▶ **TASK STATEMENT**
Transcribe each line below word for word.

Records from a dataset
First-principles data

## HfAgCuIn in F-43m
DFT-LDA results
formation energy: -0.14 eV per atom

## InBiSb2O6 in Pc
r2SCAN+D4 results
remark: doubtful: it includes the strain energy of another functional's geometry
formation energy: -1.44 eV per atom

## Mg3Zn4Te7 in R3m
r2SCAN meta-GGA results
formation energy: -0.76 eV per atom

## Al2Ga2TeSSe4 in Pm
HSE06+D3(BJ) results
formation energy: -0.78 eV per atom

## Hf2ZrSeS5 in Cm
r2SCAN meta-GGA results
formation energy: -1.72 eV per atom

## ordered Cs0.5Rb0.25K0.25I in Cmmm
HSE06 hybrid DFT results
formation energy: -1.71 eV per atom

## BaYBS4 in C2/m
r2SCAN meta-GGA results
formation energy: -1.79 eV per atom

## Cs2Ag2HfS4 in C222
r2SCAN meta-GGA results
formation energy: -1.26 eV per atom

## As2Te5 in C2/m
r2SCAN+SOC results
remark: doubtful: it includes the strain energy of another functional's geometry
formation energy: 0.05 eV per atom

## Li2BeSi in F-43m
SCAN results
formation energy: -0.18 eV per atom

## Zn2NH in R-3m
HSE06 hybrid DFT results
remark: doubtful: it includes the strain energy of another functional's geometry
formation energy: 0.34 eV per atom

## KAlSi in P6_3/mmc
GGA-PBEsol results
formation energy: -0.02 eV per atom

## ZrGe2O6 in Cm
OFR2 results
formation energy: -2.26 eV per atom

## NaLaSe2 in P-3m1
WC results
formation energy: -1.72 eV per atom

## AgAl3As2Te2 in P-4m2
LAK results
remark: doubtful: it includes the strain energy of another functional's geometry
formation energy: -0.46 eV per atom

## InGa3AsBi3 in R3m
DFT-LDA results
remark: doubtful: it includes the strain energy of another functional's geometry
formation energy: 0.04 eV per atom

## ZrTaSi2O7 in C2
HSE06 hybrid DFT results
remark: doubtful: it includes the strain energy of another functional's geometry
formation energy: -2.69 eV per atom

## ordered Ga0.5Al0.5Sb in P2_1/m
DFT-LDA results
formation energy: -0.03 eV per atom

## Ag4SiGeSe6 in Cm
SCAN+rVV10 results
remark: doubtful: it includes the strain energy of another functional's geometry
formation energy: -0.19 eV per atom

## NbNiPd in I4mm
r2SCAN+rVV10 results
formation energy: -0.29 eV per atom

## CdSO4 in Cmcm
r2SCAN meta-GGA results
formation energy: -1.53 eV per atom
experiment: CdSO4 (Pmn21): formation enthalpy -926.17 kJ/mol (298 K)

## Sr2ScSbO6 in C2/m
r2SCAN meta-GGA results
formation energy: -2.97 eV per atom

## EuVNiAs2 in I-4m2
HSE06 hybrid DFT results
remark: doubtful: it includes the strain energy of another functional's geometry
formation energy: -0.89 eV per atom

## Ti3AgGa2 in P4/mmm
rev-vdW-DF2 results
remark: doubtful: it includes the strain energy of another functional's geometry
formation energy: -0.32 eV per atom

▶ **REPLY TO THE EXERCISE**
First-principles data

## HfAgCuIn in F-43m
DFT-LDA results
formation energy: -0.14 eV per atom

## InBiSb2O6 in Pc
r2SCAN+D4 results
remark: doubtful: it includes the strain energy of another functional's geometry
formation energy: -1.44 eV per atom

## Mg3Zn4Te7 in R3m
r2SCAN meta-GGA results
formation energy: -0.76 eV per atom

## Al2Ga2TeSSe4 in Pm
HSE06+D3(BJ) results
formation energy: -0.78 eV per atom

## Hf2ZrSeS5 in Cm
r2SCAN meta-GGA results
formation energy: -1.72 eV per atom

## ordered Cs0.5Rb0.25K0.25I in Cmmm
HSE06 hybrid DFT results
formation energy: -1.71 eV per atom

## BaYBS4 in C2/m
r2SCAN meta-GGA results
formation energy: -1.79 eV per atom

## Cs2Ag2HfS4 in C222
r2SCAN meta-GGA results
formation energy: -1.26 eV per atom

## As2Te5 in C2/m
r2SCAN+SOC results
remark: doubtful: it includes the strain energy of another functional's geometry
formation energy: 0.05 eV per atom

## Li2BeSi in F-43m
SCAN results
formation energy: -0.18 eV per atom

## Zn2NH in R-3m
HSE06 hybrid DFT results
remark: doubtful: it includes the strain energy of another functional's geometry
formation energy: 0.34 eV per atom

## KAlSi in P6_3/mmc
GGA-PBEsol results
formation energy: -0.02 eV per atom

## ZrGe2O6 in Cm
OFR2 results
formation energy: -2.26 eV per atom

## NaLaSe2 in P-3m1
WC results
formation energy: -1.72 eV per atom

## AgAl3As2Te2 in P-4m2
LAK results
remark: doubtful: it includes the strain energy of another functional's geometry
formation energy: -0.46 eV per atom

## InGa3AsBi3 in R3m
DFT-LDA results
remark: doubtful: it includes the strain energy of another functional's geometry
formation energy: 0.04 eV per atom

## ZrTaSi2O7 in C2
HSE06 hybrid DFT results
remark: doubtful: it includes the strain energy of another functional's geometry
formation energy: -2.69 eV per atom

## ordered Ga0.5Al0.5Sb in P2_1/m
DFT-LDA results
formation energy: -0.03 eV per atom

## Ag4SiGeSe6 in Cm
SCAN+rVV10 results
remark: doubtful: it includes the strain energy of another functional's geometry
formation energy: -0.19 eV per atom

## NbNiPd in I4mm
r2SCAN+rVV10 results
formation energy: -0.29 eV per atom

## CdSO4 in Cmcm
r2SCAN meta-GGA results
formation energy: -1.53 eV per atom
experiment: CdSO4 (Pmn21): formation enthalpy -926.17 kJ/mol (298 K)

## Sr2ScSbO6 in C2/m
r2SCAN meta-GGA results
formation energy: -2.97 eV per atom

## EuVNiAs2 in I-4m2
HSE06 hybrid DFT results
remark: doubtful: it includes the strain energy of another functional's geometry
formation energy: -0.89 eV per atom

## Ti3AgGa2 in P4/mmm
rev-vdW-DF2 results
remark: doubtful: it includes the strain energy of another functional's geometry
formation energy: -0.32 eV per atom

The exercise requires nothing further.